__PROBLEM DETAILS__:
Could you set down exactly the lines of the data below, starting at the one that holds "positive) 2.117 GPa" and ending at the one that holds "atom 1.797 μ_B", both included, and only those?

(Collection entries)
=== Section Start ===

DFT results

Formula  Symmetry  System  lab value  Theory  Remark  Result
WN  P63/mmc  -  WN (δ, WC-type, P-6m2): formation enthalpy = -24.5 kJ/mol (298 K)  DFT-PBEsol  -  formation energy per atom -0.4 eV atom⁻¹
WNbS2Se2  P3m1  -  -  PBE+D3(BJ)  -  unit-cell parameter a 3.287 Å; cell parameter along the c axis 12.34 Å; density 7.174 g/cm^3; mean nearest-neighbour distance 2.478 Å; minimum distance from S to its nearest neighbors 2.425 Å; d_max from S to its first coordination shell 2.445 Å
orthorhombic Nb3Mo2CN4  Amm2  (001) biaxial strain, ε∥ = +1.5%, ε⊥ = 0  -  DFT-PBE  -  mean nearest-neighbour distance 2.232 Å; minimum distance from Mo to its nearest neighbors 2.211 Å; d_max from Mo to its first coordination shell 2.240 Å
orthorhombic Pt3Cu  Cmmm  -  -  PET-OMAD-S (machine-learned potential)  -  average volume per atom 14 Å³ per atom
MoSi2-type Au2Al  -  at p = 16 GPa  -  DFT-PBEsol  -  unit-cell parameter a 3.220 Å; cell parameter along the c axis 8.585 Å; density 15.71 g/cm^3; mean nearest-neighbour distance 2.644 Å; minimum distance from Al to its nearest neighbors 2.644 Å; d_max from Al to its first coordination shell 3.220 Å
tetragonal Sr2ZrSnO6  P4/m  -  -  MACE-MPA-0+D3(BJ) (machine-learned potential)  -  lowest zone-center optical phonon frequency (negative if imaginary) 49.02 cm^-1
Heusler TiAlRu2  Fm-3m  -  -  DFT-PBEsol  -  DOS within ~0.2 eV of EF 0.878 states/eV per atom; mean magnitude of the group velocity on the Fermi surface 3.385 10⁵ m/s; polycrystalline shear modulus in the Voigt-Reuss-Hill approximation 100.7 GPa; E_VRH 263.5 GPa; C11 360.2 GPa; C12 163.2 GPa
cubic SrTiO3  -  uniaxially strained by +0.75% along [111]  -  optB88-vdW  -  strain energy 0.600 meV atom⁻¹; uniaxial stress (tension positive) 2.117 GPa
tetragonal Ba2SnTiO6  P4/mmm  -  -  DFT (LDA)  -  theoretical Eg 1.8 eV
monoclinic ordered In0.5Ga0.5P0.25As0.75  Cm  -  -  DFT-PBE  doubtful: it includes the strain energy of another functional's geometry  formation energy per atom -0.3 eV atom⁻¹
Mg2LaNi9  R-3m  -  -  LAK  -  DOS within ~0.4 eV of EF 0.778 states/eV per atom
GeNBr  -  two-dimensional (2D) nanosheet, lattice parameters set to SnNBr values  -  HSE06@PBE  -  theoretical direct band gap 1.743 eV
FeNiO4  -  two-dimensional (2D) nanosheet  -  DFT (LDA)  -  DOS within ~0.2 eV of EF 0.375 states/eV per atom; electron spin polarization in an energy window around EF -99.92 %; maximum spin magnetic moment on a single atom 1.797 μ_B
orthorhombic TaRuIrCo  Pmmm  (100)-plane biaxial strain: -0.5%  -  PET-OMat-S (machine-learned potential)  -  average volume per atom 14 Å³ per atom
1T-CrS2  -  -  -  rVV10  -  average volume per atom 18 Å³ per atom
WS2  -  two-dimensional (2D) nanosheet  -  DFT-PBEsol  -  mean nearest-neighbour distance 2.408 Å; thickness t measured between outermost atomic centres 3.481 Å; unit-cell parameter a 3.151 Å; b 5.659 Å; mean bond length between the S site and its 3 nearest neighbours 2.432 Å
MnFe2CoNi8  P4/mmm  -3% uniaxial strain along [001]  -  DFT-PBE  -  unit-cell parameter a 3.584 Å; cell parameter along the c axis 10.37 Å; density 8.660 g/cm^3; mean nearest-neighbour distance 2.478 Å; minimum distance from Fe to its nearest neighbors 2.470 Å; d_max from Fe to its first coordination shell 2.535 Å
tetragonal YNbSi4  I4/mmm  -  -  MACE-MPA-0 (machine-learned potential)  -  B0 90 GPa
cubic Mo4InS8  F-43m  -  -  MACE-MPA-0 (machine-learned potential)  -  average volume per atom 19 Å³ per atom
hexagonal BaPt5  P6/mmm  (0001)-plane biaxial strain: -1.5%  -  DFT-r2SCAN  -  DOS within ~0.2 eV of EF 0.567 states/eV per atom; average in-plane stress (σxx + σyy)/2 (tensile > 0) -3.652 GPa
tetragonal Sr2ZrRuO6  I4/m  uniaxially strained by -2% along [001]  -  DFT-PBE  -  magnetization M 0.2 μ_B/atom
cubic Ba2AsSbS6  Fm-3m  lattice parameters set to Ba2ScSbS6 values  -  PW91  -  DOS within ~0.2 eV of EF 0.453 states/eV per atom
ZnAl2P2I2  R3m  at 1 GPa  -  rVV10  -  DOS within ~0.4 eV of EF 0.340 states/eV per atom
tetragonal ordered Zr0.2Ti0.8N  I4/m  (001)-plane biaxial strain: +2%  -  DFT-PBEsol  -  average volume per atom 10 Å³ per atom
α-CsSnI3  -  -  -  GW (G0W0 from PBE)  -  theoretical direct band gap 0.818 eV
rhombohedral ordered Sn0.2Ge0.4Si0.4  R3m  (0001)-plane biaxial strain: -2.4%  -  DFT-PBE  -  theoretical Eg 0.0 eV
monoclinic ordered SnSe0.25Te1.75  Pm  -  -  PBE+D3(BJ)  -  average volume per atom 30 Å³ per atom
monoclinic In4Al2As5Sb  Cm  (100)-plane biaxial strain: +2%  -  DFT-r2SCAN  -  strain energy 8.207 meV atom⁻¹; average in-plane stress (σxx + σyy)/2 (tensile > 0) 2.347 GPa
2H-WSe2  P63/mmc  -  -  DFT (LDA)  -  lowest zone-center optical phonon frequency (negative if imaginary) 21.45 cm^-1
tetragonal ordered AgAl0.5In0.5Te2  I-4  -  -  PET-OMat-S (machine-learned potential)  -  C44 20.42 GPa; Poisson's ratio from the Hill-averaged bulk and shear moduli 0.333; polycrystalline longitudinal sound velocity 3.279 km s⁻¹; polycrystalline transverse sound velocity 1.643 km s⁻¹; Debye characteristic temperature from elastic data 170.6 K
tetragonal Ru4RhCoAl6  P4mm  (001)-plane biaxial strain: +0.75%  -  WC  -  DOS within ~0.4 eV of EF 0.551 states/eV per atom
orthorhombic W2SO9  Cmmm  at p = 1.5 GPa  -  BLYP  -  theoretical Eg 0.0 eV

=== Section End ===

__RESULT OF THIS TASK__:
cubic SrTiO3  -  uniaxially strained by +0.75% along [111]  -  optB88-vdW  -  strain energy 0.600 meV atom⁻¹; uniaxial stress (tension positive) 2.117 GPa
tetragonal Ba2SnTiO6  P4/mmm  -  -  DFT (LDA)  -  theoretical Eg 1.8 eV
monoclinic ordered In0.5Ga0.5P0.25As0.75  Cm  -  -  DFT-PBE  doubtful: it includes the strain energy of another functional's geometry  formation energy per atom -0.3 eV atom⁻¹
Mg2LaNi9  R-3m  -  -  LAK  -  DOS within ~0.4 eV of EF 0.778 states/eV per atom
GeNBr  -  two-dimensional (2D) nanosheet, lattice parameters set to SnNBr values  -  HSE06@PBE  -  theoretical direct band gap 1.743 eV
FeNiO4  -  two-dimensional (2D) nanosheet  -  DFT (LDA)  -  DOS within ~0.2 eV of EF 0.375 states/eV per atom; electron spin polarization in an energy window around EF -99.92 %; maximum spin magnetic moment on a single atom 1.797 μ_B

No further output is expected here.